Work task:
Using the listing below, keep only the lines with the word "site" and copy them.
Content starts
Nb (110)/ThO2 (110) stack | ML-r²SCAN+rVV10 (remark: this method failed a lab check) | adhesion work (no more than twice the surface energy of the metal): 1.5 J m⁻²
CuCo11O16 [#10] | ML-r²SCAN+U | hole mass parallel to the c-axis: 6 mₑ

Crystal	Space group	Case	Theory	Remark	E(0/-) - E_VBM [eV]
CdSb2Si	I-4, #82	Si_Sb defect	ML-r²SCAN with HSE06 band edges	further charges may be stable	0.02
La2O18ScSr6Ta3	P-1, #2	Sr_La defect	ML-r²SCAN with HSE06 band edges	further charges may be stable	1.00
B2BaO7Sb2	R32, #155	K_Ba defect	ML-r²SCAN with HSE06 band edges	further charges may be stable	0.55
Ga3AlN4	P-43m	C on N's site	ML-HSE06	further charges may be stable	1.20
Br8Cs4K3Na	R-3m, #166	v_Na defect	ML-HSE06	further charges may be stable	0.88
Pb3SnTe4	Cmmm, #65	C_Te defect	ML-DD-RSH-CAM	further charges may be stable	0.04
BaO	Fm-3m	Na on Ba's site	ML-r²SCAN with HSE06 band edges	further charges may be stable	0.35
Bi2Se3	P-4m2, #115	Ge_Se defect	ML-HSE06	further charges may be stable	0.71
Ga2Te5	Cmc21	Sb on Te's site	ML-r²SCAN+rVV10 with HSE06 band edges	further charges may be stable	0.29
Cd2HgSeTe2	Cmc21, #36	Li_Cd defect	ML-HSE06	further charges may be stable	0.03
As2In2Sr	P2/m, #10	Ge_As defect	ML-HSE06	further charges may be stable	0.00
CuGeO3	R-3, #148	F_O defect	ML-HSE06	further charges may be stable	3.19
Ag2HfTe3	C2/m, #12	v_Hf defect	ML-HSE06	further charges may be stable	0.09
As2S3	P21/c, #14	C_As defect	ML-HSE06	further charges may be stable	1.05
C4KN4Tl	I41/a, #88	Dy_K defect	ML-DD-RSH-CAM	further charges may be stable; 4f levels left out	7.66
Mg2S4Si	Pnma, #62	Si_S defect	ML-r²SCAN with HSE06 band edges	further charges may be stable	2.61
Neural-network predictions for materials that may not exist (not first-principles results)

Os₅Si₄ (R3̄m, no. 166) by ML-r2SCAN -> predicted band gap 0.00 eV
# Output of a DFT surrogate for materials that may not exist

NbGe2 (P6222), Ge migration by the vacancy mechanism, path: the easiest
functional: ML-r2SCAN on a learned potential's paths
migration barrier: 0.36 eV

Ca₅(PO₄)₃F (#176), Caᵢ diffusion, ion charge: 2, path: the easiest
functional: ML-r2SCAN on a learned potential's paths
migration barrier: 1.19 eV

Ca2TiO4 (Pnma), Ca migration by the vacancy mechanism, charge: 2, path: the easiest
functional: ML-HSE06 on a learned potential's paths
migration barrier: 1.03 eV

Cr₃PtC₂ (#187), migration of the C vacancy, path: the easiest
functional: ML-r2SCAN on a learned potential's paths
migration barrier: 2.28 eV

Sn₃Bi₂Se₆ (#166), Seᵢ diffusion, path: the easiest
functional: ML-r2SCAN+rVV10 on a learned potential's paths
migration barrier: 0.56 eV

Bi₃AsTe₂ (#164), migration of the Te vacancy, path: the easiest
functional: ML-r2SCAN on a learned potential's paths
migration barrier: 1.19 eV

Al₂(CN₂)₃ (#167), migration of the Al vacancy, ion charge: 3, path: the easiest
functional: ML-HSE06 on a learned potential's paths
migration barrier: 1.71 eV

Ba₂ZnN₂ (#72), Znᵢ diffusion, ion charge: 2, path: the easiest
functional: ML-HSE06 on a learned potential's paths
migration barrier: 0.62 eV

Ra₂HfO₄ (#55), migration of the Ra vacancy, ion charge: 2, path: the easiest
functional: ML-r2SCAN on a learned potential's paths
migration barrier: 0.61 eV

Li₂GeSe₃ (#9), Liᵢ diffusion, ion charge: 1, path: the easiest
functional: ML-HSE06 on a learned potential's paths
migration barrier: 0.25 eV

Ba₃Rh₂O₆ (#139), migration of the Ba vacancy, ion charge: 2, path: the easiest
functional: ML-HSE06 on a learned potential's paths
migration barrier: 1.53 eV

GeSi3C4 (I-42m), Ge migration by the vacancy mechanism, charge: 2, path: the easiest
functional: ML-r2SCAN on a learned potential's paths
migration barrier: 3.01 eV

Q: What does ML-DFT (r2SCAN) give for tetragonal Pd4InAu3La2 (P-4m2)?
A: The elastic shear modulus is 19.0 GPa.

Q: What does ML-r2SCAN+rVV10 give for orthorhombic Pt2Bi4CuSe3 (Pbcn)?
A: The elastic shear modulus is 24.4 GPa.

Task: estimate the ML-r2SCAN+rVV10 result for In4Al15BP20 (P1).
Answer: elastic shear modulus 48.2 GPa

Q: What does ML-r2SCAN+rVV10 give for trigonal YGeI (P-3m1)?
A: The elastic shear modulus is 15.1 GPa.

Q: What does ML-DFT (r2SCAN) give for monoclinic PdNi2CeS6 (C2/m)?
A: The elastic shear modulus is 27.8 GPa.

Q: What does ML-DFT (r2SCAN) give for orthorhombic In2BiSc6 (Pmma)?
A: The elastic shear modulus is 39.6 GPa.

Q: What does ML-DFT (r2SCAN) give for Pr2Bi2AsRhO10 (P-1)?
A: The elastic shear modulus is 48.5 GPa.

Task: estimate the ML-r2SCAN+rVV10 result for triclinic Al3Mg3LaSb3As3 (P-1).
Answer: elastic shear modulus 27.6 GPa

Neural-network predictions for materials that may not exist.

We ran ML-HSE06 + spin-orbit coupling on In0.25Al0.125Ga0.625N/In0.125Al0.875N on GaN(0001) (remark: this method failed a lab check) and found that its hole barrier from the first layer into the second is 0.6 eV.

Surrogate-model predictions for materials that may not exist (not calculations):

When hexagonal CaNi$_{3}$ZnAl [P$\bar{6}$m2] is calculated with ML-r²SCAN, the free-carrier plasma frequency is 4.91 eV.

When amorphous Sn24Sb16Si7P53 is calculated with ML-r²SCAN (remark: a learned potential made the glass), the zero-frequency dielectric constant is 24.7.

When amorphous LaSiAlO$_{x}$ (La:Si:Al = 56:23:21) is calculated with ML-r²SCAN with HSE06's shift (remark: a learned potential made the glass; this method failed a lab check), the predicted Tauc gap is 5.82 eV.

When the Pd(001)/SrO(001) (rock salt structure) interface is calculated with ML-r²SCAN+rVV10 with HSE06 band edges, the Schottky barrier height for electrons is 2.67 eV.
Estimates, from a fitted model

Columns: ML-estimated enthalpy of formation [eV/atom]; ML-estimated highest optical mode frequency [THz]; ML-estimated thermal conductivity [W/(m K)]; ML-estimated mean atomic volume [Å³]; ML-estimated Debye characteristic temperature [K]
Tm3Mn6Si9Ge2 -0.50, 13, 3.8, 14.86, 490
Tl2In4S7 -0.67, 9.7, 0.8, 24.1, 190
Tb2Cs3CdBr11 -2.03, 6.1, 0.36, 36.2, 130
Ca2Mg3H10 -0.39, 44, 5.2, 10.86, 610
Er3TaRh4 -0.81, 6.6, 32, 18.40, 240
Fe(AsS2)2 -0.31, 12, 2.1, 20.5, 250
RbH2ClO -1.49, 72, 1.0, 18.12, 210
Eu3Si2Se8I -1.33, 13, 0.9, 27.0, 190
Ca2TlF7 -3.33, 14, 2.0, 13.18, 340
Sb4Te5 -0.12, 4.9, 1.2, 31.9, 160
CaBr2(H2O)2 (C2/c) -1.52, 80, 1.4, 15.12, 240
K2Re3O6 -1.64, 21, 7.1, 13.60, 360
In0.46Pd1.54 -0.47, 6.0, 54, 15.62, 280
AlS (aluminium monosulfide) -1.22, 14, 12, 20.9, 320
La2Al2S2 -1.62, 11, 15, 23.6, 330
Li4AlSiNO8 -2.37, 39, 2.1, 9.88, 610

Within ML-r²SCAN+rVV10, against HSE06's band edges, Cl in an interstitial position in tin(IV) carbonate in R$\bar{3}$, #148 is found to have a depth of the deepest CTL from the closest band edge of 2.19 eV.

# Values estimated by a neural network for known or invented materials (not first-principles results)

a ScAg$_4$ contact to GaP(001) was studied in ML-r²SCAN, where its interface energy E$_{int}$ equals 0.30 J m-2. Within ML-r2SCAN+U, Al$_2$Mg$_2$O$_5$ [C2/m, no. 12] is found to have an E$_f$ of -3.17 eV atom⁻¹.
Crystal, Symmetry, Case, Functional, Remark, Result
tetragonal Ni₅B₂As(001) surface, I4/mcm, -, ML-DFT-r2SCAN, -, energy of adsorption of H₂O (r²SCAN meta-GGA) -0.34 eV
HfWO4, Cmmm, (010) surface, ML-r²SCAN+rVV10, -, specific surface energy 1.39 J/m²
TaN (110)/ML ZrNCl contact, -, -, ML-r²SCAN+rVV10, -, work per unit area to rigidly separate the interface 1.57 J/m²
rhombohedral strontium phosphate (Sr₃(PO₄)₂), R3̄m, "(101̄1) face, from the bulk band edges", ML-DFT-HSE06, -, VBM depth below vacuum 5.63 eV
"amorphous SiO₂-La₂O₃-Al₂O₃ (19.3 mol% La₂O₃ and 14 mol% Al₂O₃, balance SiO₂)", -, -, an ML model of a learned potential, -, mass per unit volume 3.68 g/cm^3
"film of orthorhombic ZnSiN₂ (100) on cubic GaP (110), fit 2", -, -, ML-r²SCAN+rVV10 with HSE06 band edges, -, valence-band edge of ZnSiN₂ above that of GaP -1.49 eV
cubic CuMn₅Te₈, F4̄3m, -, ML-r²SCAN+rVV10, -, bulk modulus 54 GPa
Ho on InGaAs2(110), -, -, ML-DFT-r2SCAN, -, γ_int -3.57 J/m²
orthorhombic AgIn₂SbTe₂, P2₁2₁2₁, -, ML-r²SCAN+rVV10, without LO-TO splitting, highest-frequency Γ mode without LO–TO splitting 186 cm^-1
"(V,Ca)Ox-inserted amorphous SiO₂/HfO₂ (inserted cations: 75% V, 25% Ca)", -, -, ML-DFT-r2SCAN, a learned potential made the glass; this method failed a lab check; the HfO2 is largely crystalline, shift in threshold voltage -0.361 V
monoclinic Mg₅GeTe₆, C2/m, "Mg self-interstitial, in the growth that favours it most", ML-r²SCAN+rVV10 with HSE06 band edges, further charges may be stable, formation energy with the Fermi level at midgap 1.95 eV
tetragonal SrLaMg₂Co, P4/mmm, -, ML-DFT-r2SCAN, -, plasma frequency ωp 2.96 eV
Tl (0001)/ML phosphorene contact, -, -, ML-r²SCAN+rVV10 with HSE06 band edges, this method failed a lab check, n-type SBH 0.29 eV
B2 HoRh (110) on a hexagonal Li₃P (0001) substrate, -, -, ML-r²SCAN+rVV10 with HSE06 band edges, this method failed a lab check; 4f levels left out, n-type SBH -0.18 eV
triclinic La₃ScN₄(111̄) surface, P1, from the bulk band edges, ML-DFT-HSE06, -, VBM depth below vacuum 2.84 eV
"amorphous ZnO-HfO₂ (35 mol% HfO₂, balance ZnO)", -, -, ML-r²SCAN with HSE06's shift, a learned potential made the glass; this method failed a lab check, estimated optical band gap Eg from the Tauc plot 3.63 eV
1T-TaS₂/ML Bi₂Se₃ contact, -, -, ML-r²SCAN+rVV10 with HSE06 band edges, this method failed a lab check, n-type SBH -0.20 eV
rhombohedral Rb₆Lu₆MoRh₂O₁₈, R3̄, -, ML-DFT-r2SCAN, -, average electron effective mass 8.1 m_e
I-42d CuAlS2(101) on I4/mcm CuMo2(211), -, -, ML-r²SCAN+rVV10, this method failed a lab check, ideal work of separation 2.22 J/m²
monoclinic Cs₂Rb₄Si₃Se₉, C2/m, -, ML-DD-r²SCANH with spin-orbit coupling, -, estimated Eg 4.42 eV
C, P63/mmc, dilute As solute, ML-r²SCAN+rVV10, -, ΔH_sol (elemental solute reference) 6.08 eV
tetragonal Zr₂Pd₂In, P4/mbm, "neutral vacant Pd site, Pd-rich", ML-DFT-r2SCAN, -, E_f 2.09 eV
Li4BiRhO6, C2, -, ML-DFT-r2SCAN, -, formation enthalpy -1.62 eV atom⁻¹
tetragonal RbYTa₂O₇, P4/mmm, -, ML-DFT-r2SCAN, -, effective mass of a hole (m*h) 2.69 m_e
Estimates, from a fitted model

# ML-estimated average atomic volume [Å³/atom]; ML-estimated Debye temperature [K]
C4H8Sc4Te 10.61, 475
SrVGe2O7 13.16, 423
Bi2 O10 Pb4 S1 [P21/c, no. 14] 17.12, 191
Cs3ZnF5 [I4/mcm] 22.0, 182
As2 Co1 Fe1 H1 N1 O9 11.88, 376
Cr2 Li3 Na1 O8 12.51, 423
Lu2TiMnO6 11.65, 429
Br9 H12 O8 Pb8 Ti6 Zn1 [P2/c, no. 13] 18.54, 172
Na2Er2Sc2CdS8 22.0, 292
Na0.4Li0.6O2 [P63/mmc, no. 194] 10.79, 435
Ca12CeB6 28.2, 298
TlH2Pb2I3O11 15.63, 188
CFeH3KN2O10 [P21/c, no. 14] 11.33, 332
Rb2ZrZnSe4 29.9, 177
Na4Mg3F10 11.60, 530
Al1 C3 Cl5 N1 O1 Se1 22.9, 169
Content ends
Problem solution:
Ga3AlN4	P-43m	C on N's site	ML-HSE06	further charges may be stable	1.20
BaO	Fm-3m	Na on Ba's site	ML-r²SCAN with HSE06 band edges	further charges may be stable	0.35
Ga2Te5	Cmc21	Sb on Te's site	ML-r²SCAN+rVV10 with HSE06 band edges	further charges may be stable	0.29
tetragonal Zr₂Pd₂In, P4/mbm, "neutral vacant Pd site, Pd-rich", ML-DFT-r2SCAN, -, E_f 2.09 eV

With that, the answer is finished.